▶ **TASK TO CARRY OUT**:
Print the lines that run from the line with "Cu -0.727 1.259 8.056" to the line with "Cu 1.454 5.035 8.056", keeping both end lines, exactly as they appear in the entries below, and nothing else.

▶ **RECORDS FOR THE EXERCISE**:
Cu 2.907 2.518 6
Cu 7.267 2.518 6
Cu 0.727 3.776 6
Cu 5.087 3.776 6
Cu 9.448 3.776 6
Cu -1.454 5.035 6
Cu 2.907 5.035 6
Cu 7.267 5.035 6
Cu -3.634 6.294 6
Cu 0.727 6.294 6
Cu 5.087 6.294 6
Cu -1.454 7.553 6
Cu 2.907 7.553 6
Cu 7.267 7.553 6
Cu -3.634 8.811 6
Cu 0.727 8.811 6
Cu 5.087 8.811 6
Cu -5.814 10.07 6
Cu -1.453 10.07 6
Cu 2.907 10.07 6
Cu 1.454 0 8.055
Cu 5.814 0 8.055
Cu 10.174 0 8.055
Cu -0.727 1.259 8.055
Cu 3.634 1.259 8.055
Cu 7.994 1.259 8.055
Cu 1.454 2.518 8.055
Cu 5.814 2.518 8.055
Cu 10.174 2.518 8.055
Cu -0.727 3.776 8.055
Cu 3.634 3.776 8.055
Cu 7.994 3.776 8.055
Cu -2.907 5.035 8.055
Cu 1.454 5.035 8.055
Cu 5.814 5.035 8.055
Cu -0.727 6.294 8.055
Cu 3.634 6.294 8.055
Cu 7.994 6.294 8.055
Cu -2.907 7.553 8.055
Cu 1.454 7.553 8.055
Cu 5.814 7.553 8.055
Cu -5.087 8.811 8.055
Cu -0.727 8.811 8.055
Cu 3.634 8.811 8.055
Cu -2.907 10.07 8.055
Cu 1.454 10.07 8.055
Cu 5.814 10.07 8.055
Cu 4.362 5.022 10.021
Cu 10.883 1.235 10.1
Cu 6.536 1.25 10.063
Cu 0.02 2.493 10.088
Cu 4.345 2.514 10.099
Cu 8.707 2.502 10.111
Cu 2.194 3.76 10.095
Cu 10.889 3.771 10.071
Cu 0 5.023 10.125
Cu 8.706 5.029 10.11
Cu -2.185 6.28 10.098
Cu 2.188 6.284 10.136
Cu 6.544 6.267 10.14
Cu 0.011 7.536 10.099
Cu 4.329 7.522 10.106
Cu 8.707 7.538 10.119
Cu -2.202 8.783 10.09
Cu 6.522 8.795 10.075
Cu -0.008 10.039 10.059
Cu -4.371 10.064 10.111
Cu 4.327 10.075 10.126
Cu -2.214 11.319 10.089
Cu 2.173 11.322 10.095
Cu 6.526 11.321 10.133
Cu 2.161 1.227 10.166
Cu 6.561 3.762 10.159
Cu 2.179 8.8 10.158
Cu -1.448 2.508 12.025
Cu -1.468 10.076 12.047
Cu 5.084 1.241 12.067
Cu 5.1 3.741 12.114
Cu 9.428 3.747 12.085
Cu 0.743 3.779 12.116
Cu -1.395 4.993 12.115
Cu 2.956 5.007 12.134
Cu 5.08 6.296 12.115
Cu 9.436 6.304 12.122
Cu 7.212 7.514 12.141
Cu -1.486 7.572 12.093
Cu -3.591 8.799 12.137
Cu 0.718 8.839 12.15
Cu 5.02 8.794 12.076
Cu 7.222 10.043 12.084
Cu 0.655 11.283 12.055
Cu 0.664 1.188 12.214
Cu 9.467 1.282 12.156
Cu 7.25 2.44 12.234
Cu 2.96 2.498 12.158
Cu 0.766 6.25 12.158
Cu -3.624 11.288 12.242
Cu 5.047 11.283 12.186
Cu 7.296 5.001 12.28
Cu 2.893 7.568 12.263
Cu 2.841 10.111 12.258
C 4.587 5.003 13.509
O 7.974 8.805 13.629
O 1.468 2.408 13.679
O -2.684 5.11 13.668
O -0.227 7.556 13.666
O 12.65 0.282 14.117
C 9.733 1.691 14.219
O 2.403 6.972 14.214
Ru 8.231 0.535 14.314
H 5.511 1.94 14.313
O 7.633 5.146 14.342
O -3.469 11.144 14.281
O 10.599 2.331 14.677
O 4.622 5.027 14.683
H -0.416 5.217 14.746
C 2.742 10.358 14.65
C 6.475 2.059 14.801
H 5.603 8.536 14.849
H -2.018 9.032 14.792
H -0.972 10.912 14.8
H 6.79 3.083 14.946
C -0.309 7.795 14.939
C 7.667 8.925 14.888
C 1.364 2.513 14.964
C -2.534 5.034 14.952
H 6.582 7.091 14.955
H 2.049 4.516 15.057
O 3.367 9.524 15.162
C -0.299 0.667 15.313
H -2.372 7.406 15.312
C 6.498 8.113 15.326
C 2.058 7.204 15.401
C -1.652 8.221 15.427
C -3.82 10.789 15.435
C -0.092 11.051 15.414
H 3.246 3.327 15.503
C -1.146 4.85 15.47
C 8.113 5.12 15.505
C 2.187 3.577 15.599
H -0.966 3.782 15.61
C 0.55 1.713 15.74
C 6.821 1.057 15.76
C 9.485 5.086 15.836
C 0.765 7.634 15.791
C -4.754 9.771 15.757
H 4.073 7.074 16.098
H 0.184 10.241 16.076
H 5.305 10.279 16.193
H 3.751 1.139 16.287
C 11.97 0.008 16.393
H 10.973 0.457 16.404
C 8.071 1.171 16.432
H -1 5.349 16.428
H 6.136 5.255 16.355
H 6.357 8.121 16.406
C 3.068 6.979 16.498
H -1.643 8.535 16.471
C 3.362 0.173 16.602
H 8.499 2.152 16.608
H 1.943 3.71 16.652
C 7.157 5.085 16.681
H 0.556 1.919 16.803
H 0.599 7.826 16.844
H -5.04 9.701 16.799
H 9.73 5.045 16.891
H 2.958 5.964 16.89
H -2.333 10.906 16.959
H 8.362 0.389 17.123
H 7.21 4.105 17.165
H 2.917 7.679 17.32
H 12.422 0.157 17.373
H 2.665 0.296 17.43
H 7.445 5.826 17.43

A slab (C20Cu108H28O8), relaxed in r2SCAN+rVV10 with the first 54 atoms held:
164
Lattice="13.0813 0 0 -6.5407 11.3288 0 0 0 25" pbc="T T F"
Cu 2.907 0 6
Cu 7.267 0 6
Cu 11.628 0 6
Cu 0.727 1.259 6
Cu 5.087 1.259 6
Cu 9.448 1.259 6
Cu -1.454 2.518 6
Cu 2.907 2.518 6
Cu 7.267 2.518 6
Cu 0.727 3.776 6
Cu 5.087 3.776 6
Cu 9.448 3.776 6
Cu -1.454 5.035 6
Cu 2.907 5.035 6
Cu 7.267 5.035 6
Cu -3.634 6.294 6
Cu 0.727 6.294 6
Cu 5.087 6.294 6
Cu -1.454 7.553 6
Cu 2.907 7.553 6
Cu 7.267 7.553 6
Cu -3.634 8.811 6
Cu 0.727 8.811 6
Cu 5.087 8.811 6
Cu -5.814 10.07 6
Cu -1.453 10.07 6
Cu 2.907 10.07 6
Cu 1.454 0 8.056
Cu 5.814 0 8.056
Cu 10.174 0 8.056
Cu -0.727 1.259 8.056
Cu 3.634 1.259 8.056
Cu 7.994 1.259 8.056
Cu 1.454 2.518 8.056
Cu 5.814 2.518 8.056
Cu 10.174 2.518 8.056
Cu -0.727 3.776 8.056
Cu 3.634 3.776 8.056
Cu 7.994 3.776 8.056
Cu -2.907 5.035 8.056
Cu 1.454 5.035 8.056
Cu 5.814 5.035 8.056
Cu -0.727 6.294 8.056
Cu 3.634 6.294 8.056
Cu 7.994 6.294 8.056
Cu -2.907 7.553 8.056
Cu 1.454 7.553 8.056
Cu 5.814 7.553 8.056
Cu -5.087 8.811 8.056
Cu -0.727 8.811 8.056
Cu 3.634 8.811 8.056
Cu -2.907 10.07 8.056
Cu 1.454 10.07 8.056
Cu 5.814 10.07 8.056
Cu 6.531 1.245 10.069
Cu 10.894 1.233 10.102
Cu -0.004 2.485 10.091
Cu 4.332 2.501 10.118
Cu 8.712 2.504 10.078
Cu 2.173 3.746 10.088
Cu 6.544 3.776 10.105
Cu 10.884 3.766 10.064
Cu -0.004 5.04 10.078
Cu 4.356 5.015 10.078
Cu -2.204 6.292 10.128
Cu 2.171 6.294 10.12
Cu 6.549 6.278 10.127
Cu -0.001 7.54 10.096
Cu 4.33 7.534 10.094
Cu 8.715 7.534 10.142
Cu -2.189 8.791 10.116
Cu 2.183 8.784 10.123
Cu 6.536 8.793 10.077
Cu -4.362 10.057 10.097
Cu 0.011 10.052 10.081
Cu 4.362 10.079 10.101
Cu -2.197 11.322 10.085
Cu 2.175 11.317 10.079
Cu 6.534 11.323 10.137
Cu 2.164 1.239 10.164
Cu 8.704 5.034 10.152
Cu 7.273 0.002 12.125
Cu 9.421 1.24 12.128
Cu 5.122 1.261 12.106
Cu 7.27 2.473 12.093
Cu 11.584 2.52 12.081
Cu 9.443 3.707 12.116
Cu 0.69 3.778 12.064
Cu 5.076 3.753 12.12
Cu -1.461 4.974 12.078
Cu 2.908 4.999 12.086
Cu 0.728 6.216 12.143
Cu 5.047 6.268 12.079
Cu -1.455 7.536 12.143
Cu 7.191 7.503 12.146
Cu -3.563 8.79 12.145
Cu 5.033 8.795 12.069
Cu 0.747 8.854 12.13
Cu -1.404 10.082 12.071
Cu 2.889 10.079 12.129
Cu 7.242 10.054 12.072
Cu -3.597 11.302 12.144
Cu 0.696 1.256 12.203
Cu 2.936 2.536 12.219
Cu 7.243 5.001 12.231
Cu 9.458 6.237 12.24
Cu 2.896 7.55 12.24
Cu 5.02 11.3 12.211
O 7.949 8.785 13.595
O 0.033 7.538 13.664
O 12.687 0.42 13.903
O 1.823 2.062 13.892
O -3.245 10.814 14.052
O 6.836 4.9 14.19
O 9.443 6.203 14.236
O 2.85 7.016 14.186
H -1.254 5.181 14.648
H 6.244 2.367 14.804
H 1.712 4.606 14.877
C 0.07 7.897 14.912
H 5.703 8.282 14.865
C 7.708 8.944 14.865
H -1.214 9.56 14.919
H 10.315 1.017 15.045
C 12.429 1.016 15.006
C 1.315 2.54 14.962
C 7.439 4.113 14.99
C 9.716 5.186 14.953
H -2.054 8.03 15.099
H 6.88 7.025 15.201
C -3.706 10.762 15.224
C 8.802 4.181 15.318
C 2.441 7.203 15.36
C 6.634 8.071 15.41
C -1.159 8.58 15.409
H 3.054 3.663 15.493
C 1.967 3.761 15.531
C -1.96 5.089 15.484
C 0.167 2.006 15.563
C 6.594 3.031 15.606
C 11.139 0.648 15.67
H 3.792 1.263 15.738
C 1.163 7.687 15.735
C -4.714 9.871 15.653
H 4.499 10.889 15.701
H 9.176 3.408 15.977
H -1.769 4.153 16.004
H 5.705 3.484 16.051
H 4.225 6.283 16.095
C 3.468 0.351 16.237
H -1.764 5.928 16.158
H 7.124 2.441 16.353
H -0.158 2.453 16.494
H 1.634 3.989 16.543
C 3.422 6.914 16.471
H 6.474 8.219 16.478
H -1.154 8.72 16.489
H -2.181 11.193 16.645
H 11.045 1.064 16.673
H -5.009 9.926 16.693
H 1.029 7.924 16.783
H 3.86 7.855 16.818
H 2.797 0.584 17.064
H 2.935 6.445 17.327

A slab (C27Cu108H34O11Ru), relaxed in r2SCAN+rVV10 with the first 54 atoms held:
181
Lattice="13.0813 0 0 -6.5407 11.3288 0 0 0 27.5" pbc="T T F"
Cu 2.907 0 6
Cu 7.267 0 6
Cu 11.628 0 6
Cu 0.727 1.259 6
Cu 5.087 1.259 6
Cu 9.448 1.259 6
Cu -1.454 2.518 6
Cu 2.907 2.518 6
Cu 7.267 2.518 6
Cu 0.727 3.776 6
Cu 5.087 3.776 6
Cu 9.448 3.776 6
Cu -1.454 5.035 6
Cu 2.907 5.035 6
Cu 7.267 5.035 6
Cu -3.634 6.294 6
Cu 0.727 6.294 6
Cu 5.087 6.294 6
Cu -1.454 7.553 6
Cu 2.907 7.553 6
Cu 7.267 7.553 6
Cu -3.634 8.811 6
Cu 0.727 8.811 6
Cu 5.087 8.811 6
Cu -5.814 10.07 6
Cu -1.453 10.07 6
Cu 2.907 10.07 6
Cu 1.454 0 8.055
Cu 5.814 0 8.055
Cu 10.174 0 8.055
Cu -0.727 1.259 8.055
Cu 3.634 1.259 8.055
Cu 7.994 1.259 8.055
Cu 1.454 2.518 8.055
Cu 5.814 2.518 8.055
Cu 10.174 2.518 8.055
Cu -0.727 3.776 8.055
Cu 3.634 3.776 8.055
Cu 7.994 3.776 8.055
Cu -2.907 5.035 8.055
Cu 1.454 5.035 8.055
Cu 5.814 5.035 8.055
Cu -0.727 6.294 8.055
Cu 3.634 6.294 8.055
Cu 7.994 6.294 8.055
Cu -2.907 7.553 8.055
Cu 1.454 7.553 8.055
Cu 5.814 7.553 8.055
Cu -5.087 8.811 8.055
Cu -0.727 8.811 8.055
Cu 3.634 8.811 8.055
Cu -2.907 10.07 8.055
Cu 1.454 10.07 8.055
Cu 5.814 10.07 8.055
Cu 10.895 1.247 10.088
Cu 2.155 1.268 10.073
Cu 6.53 1.274 10.114
Cu -0.016 2.508 10.08
Cu 4.336 2.458 10.069
Cu 8.704 2.516 10.146
Cu 6.556 3.744 10.08
Cu 2.213 3.762 10.127
Cu 10.886 3.766 10.136
Cu -0.002 5.035 10.067
Cu 4.35 5.03 10.074
Cu 8.692 5.028 10.126
Cu -2.192 6.278 10.106
Cu 2.185 6.259 10.122
Cu 6.53 6.275 10.089
Cu -0.01 7.541 10.12
Cu 4.368 7.548 10.123
Cu 8.714 7.539 10.122
Cu -2.197 8.799 10.13
Cu 2.147 8.807 10.131
Cu 6.527 8.798 10.128
Cu -0.008 10.038 10.096
Cu 4.35 10.046 10.114
Cu -4.374 10.061 10.102
Cu -2.192 11.322 10.078
Cu 2.177 11.322 10.078
Cu 6.535 11.303 10.126
Cu 5.058 3.657 11.971
Cu 0.751 3.773 12.05
Cu 2.869 0.055 12.056
Cu 0.708 1.279 12.113
Cu 9.422 1.285 12.094
Cu -1.447 2.515 12.149
Cu -1.416 4.976 12.103
Cu 0.787 6.27 12.11
Cu 5.037 6.286 12.135
Cu 9.435 6.31 12.137
Cu 7.266 7.521 12.102
Cu -1.512 7.601 12.146
Cu 2.879 7.55 12.102
Cu 2.837 10.024 12.131
Cu -1.485 10.095 12.097
Cu 0.716 11.317 12.053
Cu 5.135 11.323 12.103
Cu 5.148 1.222 12.181
Cu 2.877 2.492 12.218
Cu 9.447 3.75 12.172
Cu 7.14 4.966 12.162
Cu -3.639 8.832 12.174
Cu 5.054 8.789 12.207
Cu 7.243 10.056 12.165
Cu 7.274 2.52 12.313
Cu 2.932 4.991 12.305
Cu 0.687 8.797 12.261
O 10.21 0.03 13.546
O -0.735 6.253 13.591
O 9.339 5.016 13.758
C 6.289 5.994 13.807
O -4.825 9.581 13.885
H 2.57 0.258 14.022
C 2.858 1.318 13.968
C 5.213 0.563 14.12
O -0.546 1.6 14.059
O 7.049 6.849 14.197
O 5.364 9.116 14.167
H -1.675 10.856 14.166
O 7.988 2.329 14.336
Ru 4.916 4.715 14.251
O -0.03 8.968 14.266
C 4.211 1.539 14.435
C 3.193 5.49 14.4
H 2.094 1.918 14.456
H 6.189 0.707 14.567
C 10.134 0.035 14.842
H 0.276 4.14 14.757
C -0.517 6.08 14.865
H -3.236 7.108 14.932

▶ **OUTPUT OF THE TASK**:
Cu -0.727 1.259 8.056
Cu 3.634 1.259 8.056
Cu 7.994 1.259 8.056
Cu 1.454 2.518 8.056
Cu 5.814 2.518 8.056
Cu 10.174 2.518 8.056
Cu -0.727 3.776 8.056
Cu 3.634 3.776 8.056
Cu 7.994 3.776 8.056
Cu -2.907 5.035 8.056
Cu 1.454 5.035 8.056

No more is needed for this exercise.